*What the exercise asks*
Filter the entries beneath this task, copying only the lines that hold the word "OMat".

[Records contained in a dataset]
══════════
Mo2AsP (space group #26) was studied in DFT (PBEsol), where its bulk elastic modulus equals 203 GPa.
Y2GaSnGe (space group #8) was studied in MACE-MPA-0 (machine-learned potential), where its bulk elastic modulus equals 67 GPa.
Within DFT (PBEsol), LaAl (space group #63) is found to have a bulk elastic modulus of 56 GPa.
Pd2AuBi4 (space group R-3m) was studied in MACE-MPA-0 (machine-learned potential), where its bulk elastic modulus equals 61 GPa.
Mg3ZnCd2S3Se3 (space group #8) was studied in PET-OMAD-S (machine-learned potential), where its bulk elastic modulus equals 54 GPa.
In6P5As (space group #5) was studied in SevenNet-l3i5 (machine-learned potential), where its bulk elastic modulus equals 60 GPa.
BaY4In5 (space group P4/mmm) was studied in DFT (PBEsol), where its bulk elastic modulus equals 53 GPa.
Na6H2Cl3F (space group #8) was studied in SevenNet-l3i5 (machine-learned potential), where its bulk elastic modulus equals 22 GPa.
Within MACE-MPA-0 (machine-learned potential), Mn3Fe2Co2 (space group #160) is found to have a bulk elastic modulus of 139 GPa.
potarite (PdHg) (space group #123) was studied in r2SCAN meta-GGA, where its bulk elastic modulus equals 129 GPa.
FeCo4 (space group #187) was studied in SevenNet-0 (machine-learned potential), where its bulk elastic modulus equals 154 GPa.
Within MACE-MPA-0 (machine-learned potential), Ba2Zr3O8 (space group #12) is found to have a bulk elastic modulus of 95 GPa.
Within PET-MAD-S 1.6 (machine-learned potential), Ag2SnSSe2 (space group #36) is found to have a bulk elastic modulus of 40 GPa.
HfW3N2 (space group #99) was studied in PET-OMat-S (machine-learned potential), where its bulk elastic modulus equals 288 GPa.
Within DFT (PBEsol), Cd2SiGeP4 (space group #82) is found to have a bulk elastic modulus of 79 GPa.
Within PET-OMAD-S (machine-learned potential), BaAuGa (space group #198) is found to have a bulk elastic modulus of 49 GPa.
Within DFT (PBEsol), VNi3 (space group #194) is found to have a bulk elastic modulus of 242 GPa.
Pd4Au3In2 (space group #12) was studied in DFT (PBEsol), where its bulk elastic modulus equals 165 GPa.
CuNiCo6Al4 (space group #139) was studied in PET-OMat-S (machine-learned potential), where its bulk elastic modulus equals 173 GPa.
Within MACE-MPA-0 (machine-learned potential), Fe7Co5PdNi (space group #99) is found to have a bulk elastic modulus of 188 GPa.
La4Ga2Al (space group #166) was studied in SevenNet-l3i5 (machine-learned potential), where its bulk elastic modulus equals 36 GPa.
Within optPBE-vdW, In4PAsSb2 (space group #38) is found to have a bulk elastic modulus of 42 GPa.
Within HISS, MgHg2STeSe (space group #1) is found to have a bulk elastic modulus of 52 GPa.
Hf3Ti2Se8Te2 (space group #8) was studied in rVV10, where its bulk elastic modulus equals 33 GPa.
══════════
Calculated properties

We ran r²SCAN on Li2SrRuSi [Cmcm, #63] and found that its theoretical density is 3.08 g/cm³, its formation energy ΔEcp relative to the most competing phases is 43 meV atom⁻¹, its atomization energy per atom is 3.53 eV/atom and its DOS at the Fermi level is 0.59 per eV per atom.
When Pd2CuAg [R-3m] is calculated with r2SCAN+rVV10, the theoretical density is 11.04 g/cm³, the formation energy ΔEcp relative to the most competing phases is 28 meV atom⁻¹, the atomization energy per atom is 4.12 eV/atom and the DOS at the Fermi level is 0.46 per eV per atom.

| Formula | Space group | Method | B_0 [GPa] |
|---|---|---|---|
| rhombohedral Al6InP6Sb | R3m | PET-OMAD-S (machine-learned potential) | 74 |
══════════
*Finished exercise*
HfW3N2 (space group #99) was studied in PET-OMat-S (machine-learned potential), where its bulk elastic modulus equals 288 GPa.
CuNiCo6Al4 (space group #139) was studied in PET-OMat-S (machine-learned potential), where its bulk elastic modulus equals 173 GPa.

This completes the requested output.